### [TASK TO COMPLETE]
In the records below, the line with "FeAgCeBaO5 (P4mm) by" opens the range and the line with "cesium tetrafluoromanganate(II) (Cs2MnF4)" closes it; print that range exactly and nothing else.

------ DATASET RECORDS

At the ML-r2SCAN+rVV10 with HSE06 band edges level, the Ti(10-10)/1L-MoSSe (S side down) junction (remark: this method failed a lab check) shows a Schottky barrier to the conduction band of 1.07 eV. According to ML-r2SCAN+rVV10, a-Si0.8Zr0.2O0.43N1.05 (remark: a learned potential made the glass) has an E of 180 GPa. According to ML-r2SCAN+rVV10, ordered Cs0.5K0.5CuS [P2_1/m] has a CBM effective mass of 0.52 mₑ. According to ML-r2SCAN with HSE06's shift, a-Si56As44 (remark: a learned potential made the glass; this method failed a lab check) has an estimated Tauc gap energy ET of 1.35 eV. At the ML-RPBE level, a (001) slab of Ge4Se3O [P-1] shows an E_ads of CH3 (RPBE) of 1.49 eV. At the ML-r2SCAN+rVV10 level, a neutral S monovacancy (V(S)) in Sr3Hf2Si2S [I-42m] (S-rich) shows a formation energy E_f of 5.22 eV. At the ML-r2SCAN+rVV10 level, Rb2K2HgAs2 [R-3m] shows a mh of 2.50 mₑ. At the ML-r2SCAN level, a dilute Ru impurity in Sn [Fd-3m] shows an enthalpy of dissolution of the solute from its elemental form of 2.07 eV. According to ML-r2SCAN with HSE06's shift, a-SiO2-P2O5-Al2O3 (molar ratio 86.4:9.7:4) (remark: a learned potential made the glass; this method failed a lab check) has an estimated Tauc gap energy ET of 7.69 eV. At the ML-r2SCAN+rVV10 level, a-Ga2O3–WO3–GeO2–ZnO (27.4 mol% Ga2O3, 34.4 mol% WO3, 26.8 mol% GeO2, 11.5 mol% ZnO) (remark: a learned potential made the glass) shows a mass density of 5.10 g/cm³. At the ML-r2SCAN level, Ba3Al2(PO4)4 [P-1] shows a static dielectric constant ε0 of 9.0. According to ML-r2SCAN, a neutral Si monovacancy (V(Si)) in Sc3MnGa3Si2 [P-62m] (Si-rich) has a formation energy E_f of 1.84 eV. According to ML-HSE06 with spin-orbit coupling where it matters, averaged at 300 K, over all directions, Ga2SiO5 [P-1] (carriers: both) has a ⟨mh*⟩ (HSE06) of 3.4 mₑ. At the ML-r2SCAN and r2SCAN+rVV10 level, PtTa2O6F2 [P-3] shows an ion-clamped dielectric constant of 4.51. At the ML-r2SCAN level, ZnBe3Se4 [R3m] shows an incompressibility of 75 GPa. According to ML-r2SCAN, amorphous SiO2/HfO2 with an oxide layer of 50% Li and 50% Rb (remark: a learned potential made the glass; this method failed a lab check; the HfO2 is largely crystalline) has a threshold-voltage change (ΔVTH) of -1.609 V. According to ML-r2SCAN, Mn3Zn2PdP3 [Amm2] has an ωp of 2.02 eV. At the ML-r2SCAN level, Ag and Mg on each other's sites in MgAgZn3 [P21/m] (charge: 0) shows a formation energy of a close antisite pair of 0.08 eV. According to ML-r2SCAN, copper containing dissolved antimony at 800 kelvin has a grain boundary segregation free energy of -0.71 eV. According to ML-HSE06, Ba2Mg2Sb2O [P63/mmc] has an ion-clamped dielectric constant of 7.78. At the ML model of a dielectric-dependent hybrid with spin–orbit coupling level, the PbTiO3/Ba0.5Sr0.5TiO3 heterojunction, coherently strained to (001)-oriented Ba0.5Pb0.5Hf0.25Sn0.75O3 (remark: this method failed a lab check) shows a CBM of the second layer relative to the first layer of 0.06 eV. At the ML-r2SCAN level, a (0001) slab of RaRuO3 [R-3] (from the bulk band edges) shows an IP of 1.83 eV. According to ML-r2SCAN+rVV10, HoRh(110) grown on Ba2TiO4(010) (remark: this method failed a lab check) has a work of interfacial separation of 1.06 J m⁻². At the ML-HSE06 level, a N antisite on the Zn site (N(Zn)) in BaZn(CN2)2 [I-42d] (remark: further charges may be stable) shows an acceptor ionization energy (-1/0) of 1.80 eV. At the ML-r2SCAN with HSE06's shift level, amorphous Si26Te55Se19 (remark: a learned potential made the glass; this method failed a lab check) shows an estimated Tauc gap energy ET of 1.12 eV. At the ML-HSE06 with spin–orbit coupling level, the In0.125Al0.875As0.5Sb0.5/In0.0625Al0.0625Ga0.875Sb heterojunction, coherently strained to (001)-oriented InP (remark: this method failed a lab check) shows a CBM of the second layer relative to the first layer of -0.05 eV. According to ML-r2SCAN+rVV10, the Au(100)/1L-MoTe2 junction has an unrelaxed interfacial cleavage energy of 0.86 J m⁻². At the ML-r2SCAN with hybrid band edges level, amorphous Si0.6Ga0.4O1.1N0.47 on 4H-SiC (remark: a learned potential made the glass; this method failed a lab check) shows an electron barrier height of 0.84 eV. According to an ML model of a dielectric-dependent hybrid with spin–orbit coupling, the LaAl0.5Sc0.5O3/CaHfO3 heterojunction, coherently strained to (001)-oriented K0.5Ag0.5SbO3 (remark: this method failed a lab check) has a VBM of the first layer relative to the second layer of 0.42 eV. According to ML-r2SCAN, a (301) slab of CuMg4AlTe6 [C222] has an E_ads(O) from r2SCAN of 0.02 eV. At the ML-r2SCAN+rVV10 level, Ni2AuC5N7 [Cmcm] shows a mh of 1.85 mₑ. According to ML-r2SCAN+U+rVV10, ZnC2O4·3H2O [Pcca] has an estimated energy gap of 4.13 eV.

Approximate values from a learned model for possibly hypothetical materials (not calculations):

## Sc6Rh5Mg in Cmmm
ML-r²SCAN results
interband ε2 (0.75 eV): 62

## NbZn20Bi3Rh16 in Pm
ML-r²SCAN results
Young's modulus: 136 GPa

Crystal; Symmetry; Case; Method; Remark; Result
tetragonal ZrNi2Pd; No. 123; (103) slab; ML-r2SCAN meta-GGA; -; work function φ 4.24 eV
rhombohedral bismuth; No. 166; isolated Ca impurity; ML-r²SCAN+rVV10; -; enthalpy of solution from the pure element -0.98 eV
tetragonal MnZr2Zn; No. 139; -; ML-r2SCAN meta-GGA; -; B_0 96 GPa
orthorhombic Hg3Cl2; No. 43; chlorine vacancy, in the growth regime where the defect forms most readily; ML-r²SCAN+rVV10 with HSE06 band edges; further charges may be stable; energy of defect formation with the Fermi level at the gap centre 0.49 eV
amorphous Ga42Al5Ge4Te49; -; -; an ML model of a learned potential; -; specific mass 4.98 g cm⁻³
TmLuO2(O2); P2/m; -; ML-r²SCAN+rVV10; 4f levels left out; estimated electronic band gap 4.23 eV
trigonal KCaAg2Zn2; No. 164; -; ML-r2SCAN meta-GGA; -; B_0 31.1 GPa
rhombohedral Sb3O2S2; No. 160; -; ML-r²SCAN, quasi-harmonic to first order; -; mean linear thermal expansion coefficient at room temperature from r2SCAN 18.4 10⁻⁶/K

The ML-estimated band gap of KI3 (Pnma, No. 62) has a value of 1.33 electronvolts.

The ML-estimated band gap of Ce6BeTe15 (Imm2, No. 44) has a value of 0.18 electronvolts.

The ML-estimated band gap of SrLa4Si4O15 has a value of 6.15 electronvolts.

The ML-estimated band gap of PtSi3P3 has a value of 1.16 electronvolts.

The ML-estimated band gap of Cs3Ce2Sb3S10 has a value of 2.05 electronvolts.

The ML-estimated band gap of Cs0.4Rb0.6SnI3 has a value of 0.86 electronvolts.

The ML-estimated band gap of Sm0.92Er0.08H3 has a value of 2.53 electronvolts.

The ML-estimated band gap of SeIrF5 has a value of 3.05 electronvolts.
Ca2MgHg3O6 in P63/mcm by ML-DFT-r2SCAN → electron effective mass m* 0.63 m₀
ZrMn2S4 in P4_122, No. 91 by ML-r²SCAN+rVV10 → electron effective mass m* 0.52 m₀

Machine-learning estimates for materials that may not exist (not calculations).

| Formula | Symmetry | System | Theory | Result |
|---|---|---|---|---|
| CaCuAgGeSe4 | P21/c | - | ML-r²SCANh | static k value 13.9 |
| (11-1)-oriented BaBeAsO4F surface | Cc | from the bulk band edges | ML-r²SCAN | ionization energy 7.04 eV |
A fitted model's guesses for known or invented materials (not calculations).

Sn2NpF8 (C2/m) by ML-r2SCAN+rVV10 -> effective hole mass for density of states calculations 5.4 m_0
CaZn(TeO3)2 (C2/c) by ML-r2SCAN+rVV10 -> effective hole mass for density of states calculations 6.5 m_0
InYNa2Br6 (R3) by ML-r2SCAN+rVV10 -> effective hole mass for density of states calculations 4.4 m_0
K6CaBr8 (Fm-3m) by ML-r2SCAN+rVV10 -> effective hole mass for density of states calculations 11.0 m_0
ZrHf7H8Se8Br8 (R-3c) by ML-r2SCAN+rVV10 -> effective hole mass for density of states calculations 2.53 m_0
C12H32S2La4 (P-1) by ML-r2SCAN+rVV10 -> effective hole mass for density of states calculations 6.1 m_0
AgScCa2S4 (P2/m) by ML-r2SCAN -> effective hole mass for density of states calculations 0.97 m_0
C6H11Cl2O4P (C2221) by ML-r2SCAN+rVV10 -> effective hole mass for density of states calculations 11.4 m_0
Lu3LiNa2Se6 (C2/m) by ML-r2SCAN+rVV10 -> effective hole mass for density of states calculations 1.39 m_0
Na9Np2P7W7O49 (P42/m) by ML-r2SCAN -> effective hole mass for density of states calculations 15.0 m_0
C32H16Br2GeAs8 (P-1) by ML-r2SCAN+rVV10 -> effective hole mass for density of states calculations 4.9 m_0
SnGaAsO4 (Pnma) by ML-r2SCAN+rVV10 -> effective hole mass for density of states calculations 2.79 m_0
LiAg5F6 (C2/m) by ML-r2SCAN -> effective hole mass for density of states calculations 7.6 m_0
FeAgCeBaO5 (P4mm) by ML-r2SCAN+U -> effective hole mass for density of states calculations 3.84 m_0
VNa2RbSe4 (I-42m) by ML-r2SCAN+rVV10 -> effective hole mass for density of states calculations 2.81 m_0
silver plumbite (Ag2PbO2) (C2/c) by ML-r2SCAN -> effective hole mass for density of states calculations 1.87 m_0
Ca2Al2VCrF16 (P-1) by ML-r2SCAN+U -> effective hole mass for density of states calculations 20.4 m_0
Pd3SnO8 (R-3m) by ML-r2SCAN -> effective hole mass for density of states calculations 11.4 m_0
cesium tetrafluoromanganate(II) (Cs2MnF4) (Pnma) by ML-r2SCAN+rVV10 -> effective hole mass for density of states calculations 23.9 m_0
Ag3P4 (I-43d) by ML-r2SCAN+rVV10 -> effective hole mass for density of states calculations 2.63 m_0
ordered Mg0.6Cd0.4S (I-4m2) by ML-r2SCAN -> effective hole mass for density of states calculations 2.84 m_0
AlAgYCl6 (C2) by ML-r2SCAN+rVV10 -> effective hole mass for density of states calculations 5.9 m_0
BaSeVO5 (C2/c) by ML-r2SCAN+U -> effective hole mass for density of states calculations 6.2 m_0
AlNiIO6 (P42nm) by ML-r2SCAN -> effective hole mass for density of states calculations 16.6 m_0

At the ML-r²SCAN, quasi-harmonic to first order level, HoGaO3 (space group R-3c) shows a direction-averaged linear expansion coefficient α$_L$(300 K) computed with the r2SCAN functional of 8.4 10⁻⁶/K.
At the ML-DFT-r2SCAN level, Sn5Te4 (space group I4/m) shows a mean linear CTE at 300 K of 20.2 10⁻⁶/K.
At the ML-r²SCAN+U level, FeN (space group P$\bar{1}$) shows a mean linear CTE at 300 K of 4.4 10⁻⁶/K.
At the ML-DFT-r2SCAN level, pyrochlore iridate Ir$_2$Y$_2$O$_7$ shows a mean linear CTE at 300 K of 6.9 10⁻⁶/K.
At the ML-r²SCAN, quasi-harmonic to first order level, Ta$_4$BC$_3$ (space group Cmcm) shows a direction-averaged linear expansion coefficient α$_L$(300 K) computed with the r2SCAN functional of 5.2 10⁻⁶/K.
At the ML-r²SCAN, quasi-harmonic to first order level, SnCuP (space group P6$_3$mc) shows a direction-averaged linear expansion coefficient α$_L$(300 K) computed with the r2SCAN functional of 12.2 10⁻⁶/K.
At the ML-r²SCAN, quasi-harmonic to first order level, La2IrSi (space group Amm2) shows a direction-averaged linear expansion coefficient α$_L$(300 K) computed with the r2SCAN functional of 10.4 10⁻⁶/K.
According to ML-DFT-r2SCAN, Be$_2$Ge$_2$AsSb$_3$ (space group C2) has a mean linear CTE at 300 K of 6.5 10⁻⁶/K.
At the ML-r²SCAN, quasi-harmonic to first order level, Ru$_4$NiNb$_3$Ta$_{11}$ (space group P$\bar{6}$m2) shows a direction-averaged linear expansion coefficient α$_L$(300 K) computed with the r2SCAN functional of 6.0 10⁻⁶/K.
According to ML-r²SCAN, quasi-harmonic to first order, ZrNb2Fe4Co (space group R3m) has a direction-averaged linear expansion coefficient α$_L$(300 K) computed with the r2SCAN functional of 7.8 10⁻⁶/K.
According to ML-r²SCAN, quasi-harmonic to first order, Ni$_4$TiHfSe$_8$ (space group Pnnm) has a direction-averaged linear expansion coefficient α$_L$(300 K) computed with the r2SCAN functional of 12.4 10⁻⁶/K.
According to ML-r²SCAN+rVV10, Re$_6$Si$_3$P$_4$N$_2$ (space group R$\bar{3}$m) has a mean linear CTE at 300 K of 4.7 10⁻⁶/K.
According to ML-r²SCAN, quasi-harmonic to first order, Ni$_3$Co$_2$Hf$_2$Te$_8$Se$_3$ (space group R3m) has a direction-averaged linear expansion coefficient α$_L$(300 K) computed with the r2SCAN functional of 11.7 10⁻⁶/K.
At the ML-DFT-r2SCAN level, Pt$_3$Se (space group Cmcm) shows a mean linear CTE at 300 K of 9.1 10⁻⁶/K.
At the ML-r²SCAN+rVV10, quasi-harmonic to first order level, Ba2SrSe2S (space group Fm-3m) shows a direction-averaged linear expansion coefficient α$_L$(300 K) computed with the r2SCAN functional of 13.1 10⁻⁶/K.
According to ML-DFT-r2SCAN, W$_3$PtCu$_6$Fe (space group Pnma) has a mean linear CTE at 300 K of 9.8 10⁻⁶/K.
At the ML-r²SCAN, quasi-harmonic to first order level, Nb5Te14PdPt3 (space group Imm2) shows a direction-averaged linear expansion coefficient α$_L$(300 K) computed with the r2SCAN functional of 10.5 10⁻⁶/K.
According to ML-r²SCAN, quasi-harmonic to first order, CoGa$_5$B$_6$O$_{18}$ (space group P$\bar{3}$) has a direction-averaged linear expansion coefficient α$_L$(300 K) computed with the r2SCAN functional of 5.5 10⁻⁶/K.
At the ML-DFT-r2SCAN level, VO (space group Pm$\bar{3}$m) shows a mean linear CTE at 300 K of 7.2 10⁻⁶/K.
According to ML-DFT-r2SCAN, Sc4Ir7Re6 (space group Im-3m) has a mean linear CTE at 300 K of 6.7 10⁻⁶/K.
At the ML-r²SCAN, quasi-harmonic to first order level, Zn$_2$MgN$_2$ (space group I4/mcm) shows a direction-averaged linear expansion coefficient α$_L$(300 K) computed with the r2SCAN functional of 12.9 10⁻⁶/K.
At the ML-DFT-r2SCAN level, Fe$_3$Ti$_2$Ta$_5$P$_5$ (space group Amm2) shows a mean linear CTE at 300 K of 7.5 10⁻⁶/K.
At the ML-r²SCAN, quasi-harmonic to first order level, Zr2Re2Pt2O15 (space group C2) shows a direction-averaged linear expansion coefficient α$_L$(300 K) computed with the r2SCAN functional of 5.5 10⁻⁶/K.
According to ML-r²SCAN, quasi-harmonic to first order, Y7Ni12As9 (space group Amm2) has a direction-averaged linear expansion coefficient α$_L$(300 K) computed with the r2SCAN functional of 12.9 10⁻⁶/K.
According to ML-DFT-r2SCAN, CsGa2S4Tl (space group C2/c) has a mean linear CTE at 300 K of 21.3 10⁻⁶/K.
According to ML-r²SCAN, quasi-harmonic to first order, MoZr$_{16}$AsN$_6$ (space group P4/nmm) has a direction-averaged linear expansion coefficient α$_L$(300 K) computed with the r2SCAN functional of 6.7 10⁻⁶/K.
At the ML-r²SCAN, quasi-harmonic to first order level, HgMg$_2$Cs$_3$F$_9$ (space group P$\bar{3}$m1) shows a direction-averaged linear expansion coefficient α$_L$(300 K) computed with the r2SCAN functional of 22.3 10⁻⁶/K.
According to ML-r²SCAN, quasi-harmonic to first order, TaLu$_3$O$_7$ (space group P$\bar{1}$) has a direction-averaged linear expansion coefficient α$_L$(300 K) computed with the r2SCAN functional of 6.0 10⁻⁶/K.
At the ML-DFT-r2SCAN level, BiBO3 (space group R-3c) shows a mean linear CTE at 300 K of 6.3 10⁻⁶/K.
At the ML-r²SCAN+U level, CoMg$_2$LaBaN$_3$O$_4$ (space group P$\bar{4}$2$_1$m) shows a mean linear CTE at 300 K of 10.8 10⁻⁶/K.
At the ML-r²SCAN+rVV10, quasi-harmonic to first order level, alpha-AgMgSb shows a direction-averaged linear expansion coefficient α$_L$(300 K) computed with the r2SCAN functional of 18.2 10⁻⁶/K.
At the ML-r²SCAN, quasi-harmonic to first order level, ReRu3Si4 (space group R3) shows a direction-averaged linear expansion coefficient α$_L$(300 K) computed with the r2SCAN functional of 5.3 10⁻⁶/K.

amorphous Se₇₂Ga₂₈; ML-DFT-HSE06 (remark: a learned potential made the glass); predicted band gap excluding tail states 1.96 eV
amorphous Ge44Ga9Se47; ML-r2SCAN+D3 (remark: a learned potential made the glass); predicted band gap excluding tail states 1.46 eV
Estimates, from a fitted model

Table. ML-estimated high-frequency dielectric constant.
SrNb$_{2}$Co$_{3}$O$_{9}$ (strontium niobium cobalt oxide) = 4.78
In3Ag3PbS7 = 8.1
In$_{0.8}$Ga$_{0.2}$P (indium gallium phosphide) = 9.3
Pt$_{3}$N$_{4}$ (platinum nitride) = 14.6
Co$_{3}$AgB$_{6}$F$_{25}$ = 1.90
PNO$_{4}$ = 2.63
In2Se4Pt (Fd-3m) = 9.1
Ir$_{0.67}$Se$_{1.9}$O$_{0.1}$ = 14.3
CeP$_{12}$Co$_{4}$ = 21.5
Li$_{2}$CaP$_{4}$O$_{12}$ = 2.49
La$_{2}$Zn$_{6}$InGa$_{2}$P$_{9}$ = 11.7
CsFe(WO$_{4}$)$_{2}$ (P$\bar{3}$m1) = 3.49
Pb$_{1.83}$Mg$_{0.31}$Nb$_{1.69}$O$_{6.39}$ (lead magnesium niobium oxide) = 5.7
Y$_{5}$O$_{4}$(TeO$_{3}$)$_{2}$Cl$_{3}$ = 3.67
Ag$_{0.4}$BaCu$_{1.6}$S$_{4}$Sn (P3$_{1}$) = 6.1
Sc0.33Ho0.67AsO4 = 3.41
GaAs0.49P0.51 = 9.8
YAg$_{2}$I$_{3}$Br$_{2}$ = 4.49
Ge$_{2}$P$_{2}$S$_{4}$Se = 6.5
ZnBiF$_{5}$ (zinc bismuth fluoride) = 2.76
AlS$_{2}$Tl = 6.0
Cu$_{2}$H$_{2}$Mg$_{2}$O$_{11}$Te$_{2}$ = 3.47
KSiNbO5 (Pnma) = 3.45
GdBS$_{3}$ (Pnma) = 6.3
Mn$_{7}$BiS$_{12}$ (manganese bismuth sulfide) = 10.0
Zr$_{0.34}$Mg$_{0.66}$Br$_{3.23}$ (zirconium magnesium bromide) = 3.67
MnHfF$_{6}$ (manganese hafnium fluoride) = 1.99
Al2FeF9 = 2.00
BaSb2B2O7 = 3.67
Rb$_{2}$Sr(SeO$_{4}$)$_{2}$ = 2.70
KTaS$_{3}$ (potassium tantalum sulfide) = 7.3
N$_{2}$Br$_{3}$ (C2/m) = 4.51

------------

### [RESPONSE FOR THIS EXERCISE]
FeAgCeBaO5 (P4mm) by ML-r2SCAN+U -> effective hole mass for density of states calculations 3.84 m_0
VNa2RbSe4 (I-42m) by ML-r2SCAN+rVV10 -> effective hole mass for density of states calculations 2.81 m_0
silver plumbite (Ag2PbO2) (C2/c) by ML-r2SCAN -> effective hole mass for density of states calculations 1.87 m_0
Ca2Al2VCrF16 (P-1) by ML-r2SCAN+U -> effective hole mass for density of states calculations 20.4 m_0
Pd3SnO8 (R-3m) by ML-r2SCAN -> effective hole mass for density of states calculations 11.4 m_0
cesium tetrafluoromanganate(II) (Cs2MnF4) (Pnma) by ML-r2SCAN+rVV10 -> effective hole mass for density of states calculations 23.9 m_0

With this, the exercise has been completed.